- What to work on: An exact copy of all the data is the required output.

(Saved data entries)

W2RuAg in P4/mmm by PET-MAD-S 1.6 (machine-learned potential) -> volume 15.2 Å3/atom
Ca2Ga4SnGe in Cmmm by r2SCAN meta-GGA -> volume 21.1 Å3/atom
CuNi3Ca2Ge2 in P3m1, #156 by DFT (PBEsol) -> volume 17.3 Å3/atom
GaAuCu2S4 in I-42m, #121 by r2SCAN meta-GGA -> average DOS within approximately ±0.4 eV of the Fermi level 0.569 states/eV per atom
Al2ZnV in I-4m2, #119 by DFT (PBEsol) -> volume 14.1 Å3/atom
Ba2Ca4SeTe5 in C2/m by r2SCAN meta-GGA -> volume 35.2 Å3/atom
In4AgNi in P4/mbm, #127, 2:2 superlattice by r2SCAN meta-GGA -> average DOS within approximately ±0.4 eV of the Fermi level 0.416 states/eV per atom
niobium hemicarbide in P-3m1, #164 by MS-B86bl -> calculated band-gap energy 0.00 eV [measured: NbC0.5 (alloy, orthorhombic): band gap = 0 eV (a metal, no gap)]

- Task answer:
W2RuAg in P4/mmm by PET-MAD-S 1.6 (machine-learned potential) -> volume 15.2 Å3/atom
Ca2Ga4SnGe in Cmmm by r2SCAN meta-GGA -> volume 21.1 Å3/atom
CuNi3Ca2Ge2 in P3m1, #156 by DFT (PBEsol) -> volume 17.3 Å3/atom
GaAuCu2S4 in I-42m, #121 by r2SCAN meta-GGA -> average DOS within approximately ±0.4 eV of the Fermi level 0.569 states/eV per atom
Al2ZnV in I-4m2, #119 by DFT (PBEsol) -> volume 14.1 Å3/atom
Ba2Ca4SeTe5 in C2/m by r2SCAN meta-GGA -> volume 35.2 Å3/atom
In4AgNi in P4/mbm, #127, 2:2 superlattice by r2SCAN meta-GGA -> average DOS within approximately ±0.4 eV of the Fermi level 0.416 states/eV per atom
niobium hemicarbide in P-3m1, #164 by MS-B86bl -> calculated band-gap energy 0.00 eV [measured: NbC0.5 (alloy, orthorhombic): band gap = 0 eV (a metal, no gap)]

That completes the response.